Exercise >> Search the records for the string "does" and copy every line in which it appears.

[Saved entries]
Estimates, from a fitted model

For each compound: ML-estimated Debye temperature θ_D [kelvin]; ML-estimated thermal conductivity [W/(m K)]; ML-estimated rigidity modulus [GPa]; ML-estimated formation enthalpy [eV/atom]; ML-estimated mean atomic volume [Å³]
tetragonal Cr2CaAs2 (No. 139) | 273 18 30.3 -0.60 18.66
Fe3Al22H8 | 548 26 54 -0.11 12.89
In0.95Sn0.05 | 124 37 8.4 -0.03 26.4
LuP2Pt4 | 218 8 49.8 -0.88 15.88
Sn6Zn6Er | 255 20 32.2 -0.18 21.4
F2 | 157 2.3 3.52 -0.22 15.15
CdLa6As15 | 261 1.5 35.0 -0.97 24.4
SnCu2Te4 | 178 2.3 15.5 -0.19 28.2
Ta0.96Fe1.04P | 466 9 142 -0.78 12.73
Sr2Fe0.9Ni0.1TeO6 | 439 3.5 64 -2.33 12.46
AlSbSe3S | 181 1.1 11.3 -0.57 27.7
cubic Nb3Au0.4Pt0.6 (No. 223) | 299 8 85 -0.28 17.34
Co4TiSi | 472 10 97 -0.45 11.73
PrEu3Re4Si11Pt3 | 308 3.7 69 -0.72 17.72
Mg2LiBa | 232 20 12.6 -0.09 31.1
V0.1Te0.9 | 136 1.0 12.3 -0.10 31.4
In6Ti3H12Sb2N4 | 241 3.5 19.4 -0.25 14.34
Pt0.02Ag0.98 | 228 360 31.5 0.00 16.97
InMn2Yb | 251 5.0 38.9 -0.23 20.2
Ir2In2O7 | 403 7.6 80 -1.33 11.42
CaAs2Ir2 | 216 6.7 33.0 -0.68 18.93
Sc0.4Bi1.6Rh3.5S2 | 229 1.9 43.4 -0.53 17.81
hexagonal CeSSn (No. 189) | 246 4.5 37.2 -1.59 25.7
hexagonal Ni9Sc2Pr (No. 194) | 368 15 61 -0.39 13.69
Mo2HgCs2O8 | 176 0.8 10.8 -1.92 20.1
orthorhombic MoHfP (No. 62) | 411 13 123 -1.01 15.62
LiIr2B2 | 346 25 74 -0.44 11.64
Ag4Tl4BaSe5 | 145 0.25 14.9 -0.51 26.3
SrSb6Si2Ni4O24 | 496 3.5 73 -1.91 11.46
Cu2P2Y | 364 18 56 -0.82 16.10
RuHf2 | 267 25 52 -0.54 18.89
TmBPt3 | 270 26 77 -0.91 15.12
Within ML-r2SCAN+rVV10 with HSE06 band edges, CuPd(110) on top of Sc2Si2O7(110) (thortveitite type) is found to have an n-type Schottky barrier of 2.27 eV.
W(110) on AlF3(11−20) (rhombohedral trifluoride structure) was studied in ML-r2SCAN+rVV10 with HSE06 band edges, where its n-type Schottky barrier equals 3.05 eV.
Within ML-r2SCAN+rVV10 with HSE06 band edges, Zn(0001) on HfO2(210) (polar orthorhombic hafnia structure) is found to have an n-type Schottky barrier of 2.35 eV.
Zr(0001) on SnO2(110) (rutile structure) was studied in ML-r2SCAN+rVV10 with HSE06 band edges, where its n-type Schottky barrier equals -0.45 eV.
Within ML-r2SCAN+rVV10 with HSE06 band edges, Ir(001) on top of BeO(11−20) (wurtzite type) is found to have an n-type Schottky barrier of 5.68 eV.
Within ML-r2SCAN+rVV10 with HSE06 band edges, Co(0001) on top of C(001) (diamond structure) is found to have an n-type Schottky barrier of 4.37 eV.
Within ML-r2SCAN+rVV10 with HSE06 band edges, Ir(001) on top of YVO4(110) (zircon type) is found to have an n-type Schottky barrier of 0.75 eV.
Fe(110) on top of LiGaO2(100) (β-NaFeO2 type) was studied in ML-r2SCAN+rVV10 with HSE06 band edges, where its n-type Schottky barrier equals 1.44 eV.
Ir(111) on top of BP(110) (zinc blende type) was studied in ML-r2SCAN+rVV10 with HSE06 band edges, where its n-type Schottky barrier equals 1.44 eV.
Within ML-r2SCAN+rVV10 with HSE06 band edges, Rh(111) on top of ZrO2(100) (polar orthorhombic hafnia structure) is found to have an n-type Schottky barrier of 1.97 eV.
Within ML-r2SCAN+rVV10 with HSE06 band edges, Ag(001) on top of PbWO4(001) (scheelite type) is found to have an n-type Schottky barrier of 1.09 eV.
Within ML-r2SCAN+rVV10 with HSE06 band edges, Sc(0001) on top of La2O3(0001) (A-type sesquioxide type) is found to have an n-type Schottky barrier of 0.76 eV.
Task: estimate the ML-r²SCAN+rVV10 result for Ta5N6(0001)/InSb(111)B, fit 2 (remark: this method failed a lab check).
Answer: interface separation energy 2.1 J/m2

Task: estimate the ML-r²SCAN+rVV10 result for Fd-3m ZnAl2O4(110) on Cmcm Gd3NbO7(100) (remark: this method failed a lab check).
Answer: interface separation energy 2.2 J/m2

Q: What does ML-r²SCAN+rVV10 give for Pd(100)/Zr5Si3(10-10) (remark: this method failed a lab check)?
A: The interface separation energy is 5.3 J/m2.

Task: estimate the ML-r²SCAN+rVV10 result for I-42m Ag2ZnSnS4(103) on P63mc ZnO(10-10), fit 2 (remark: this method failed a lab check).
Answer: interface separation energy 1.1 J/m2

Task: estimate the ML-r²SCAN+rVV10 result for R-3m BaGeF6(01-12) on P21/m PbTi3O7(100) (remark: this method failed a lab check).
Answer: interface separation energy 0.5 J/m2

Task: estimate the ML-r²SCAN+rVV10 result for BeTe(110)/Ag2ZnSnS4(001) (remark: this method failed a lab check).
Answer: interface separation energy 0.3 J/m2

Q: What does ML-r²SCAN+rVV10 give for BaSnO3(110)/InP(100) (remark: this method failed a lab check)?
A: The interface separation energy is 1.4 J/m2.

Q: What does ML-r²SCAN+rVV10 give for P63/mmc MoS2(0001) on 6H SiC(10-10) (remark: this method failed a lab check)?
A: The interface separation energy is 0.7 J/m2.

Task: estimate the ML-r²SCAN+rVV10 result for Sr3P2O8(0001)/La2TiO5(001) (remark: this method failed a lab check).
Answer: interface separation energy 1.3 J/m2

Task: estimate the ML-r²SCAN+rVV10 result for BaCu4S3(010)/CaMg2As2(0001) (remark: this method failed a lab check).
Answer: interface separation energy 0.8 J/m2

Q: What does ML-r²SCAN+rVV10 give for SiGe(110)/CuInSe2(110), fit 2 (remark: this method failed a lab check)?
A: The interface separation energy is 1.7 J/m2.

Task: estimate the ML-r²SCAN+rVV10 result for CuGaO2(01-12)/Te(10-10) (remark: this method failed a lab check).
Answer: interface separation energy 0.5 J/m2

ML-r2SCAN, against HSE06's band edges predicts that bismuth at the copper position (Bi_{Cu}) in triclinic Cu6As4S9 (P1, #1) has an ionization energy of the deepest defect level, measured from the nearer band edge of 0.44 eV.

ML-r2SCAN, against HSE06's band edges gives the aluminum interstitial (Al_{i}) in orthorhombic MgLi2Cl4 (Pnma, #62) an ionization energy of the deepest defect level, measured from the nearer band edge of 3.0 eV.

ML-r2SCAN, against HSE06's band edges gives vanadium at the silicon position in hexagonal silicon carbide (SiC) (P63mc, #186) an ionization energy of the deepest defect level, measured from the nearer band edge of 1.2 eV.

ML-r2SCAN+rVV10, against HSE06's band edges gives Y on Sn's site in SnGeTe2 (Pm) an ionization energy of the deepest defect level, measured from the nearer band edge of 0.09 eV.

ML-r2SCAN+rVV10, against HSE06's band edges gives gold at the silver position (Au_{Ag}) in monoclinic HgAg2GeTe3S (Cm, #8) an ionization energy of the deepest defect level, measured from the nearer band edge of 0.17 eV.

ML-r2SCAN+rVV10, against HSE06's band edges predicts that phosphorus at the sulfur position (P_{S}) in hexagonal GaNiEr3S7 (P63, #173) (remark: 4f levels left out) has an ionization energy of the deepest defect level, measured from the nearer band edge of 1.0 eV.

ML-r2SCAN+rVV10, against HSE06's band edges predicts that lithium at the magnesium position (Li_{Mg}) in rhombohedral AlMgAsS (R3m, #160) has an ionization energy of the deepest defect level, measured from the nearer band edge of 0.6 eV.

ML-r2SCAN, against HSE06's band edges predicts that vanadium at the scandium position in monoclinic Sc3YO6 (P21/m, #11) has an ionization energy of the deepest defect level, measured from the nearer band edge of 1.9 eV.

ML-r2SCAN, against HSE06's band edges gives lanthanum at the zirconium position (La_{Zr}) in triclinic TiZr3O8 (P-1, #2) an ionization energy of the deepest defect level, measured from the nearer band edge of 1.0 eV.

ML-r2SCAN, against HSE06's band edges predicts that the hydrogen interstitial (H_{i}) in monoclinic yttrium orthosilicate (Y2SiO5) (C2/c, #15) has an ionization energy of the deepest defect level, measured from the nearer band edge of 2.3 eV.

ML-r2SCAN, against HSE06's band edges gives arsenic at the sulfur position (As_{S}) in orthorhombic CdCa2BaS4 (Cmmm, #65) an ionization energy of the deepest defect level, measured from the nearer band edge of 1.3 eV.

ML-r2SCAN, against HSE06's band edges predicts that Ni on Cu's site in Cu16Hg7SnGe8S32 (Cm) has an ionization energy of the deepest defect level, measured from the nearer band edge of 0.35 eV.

Result of the exercise >>
Q: What does ML-r²SCAN+rVV10 give for Pd(100)/Zr5Si3(10-10) (remark: this method failed a lab check)?
Q: What does ML-r²SCAN+rVV10 give for BaSnO3(110)/InP(100) (remark: this method failed a lab check)?
Q: What does ML-r²SCAN+rVV10 give for P63/mmc MoS2(0001) on 6H SiC(10-10) (remark: this method failed a lab check)?
Q: What does ML-r²SCAN+rVV10 give for SiGe(110)/CuInSe2(110), fit 2 (remark: this method failed a lab check)?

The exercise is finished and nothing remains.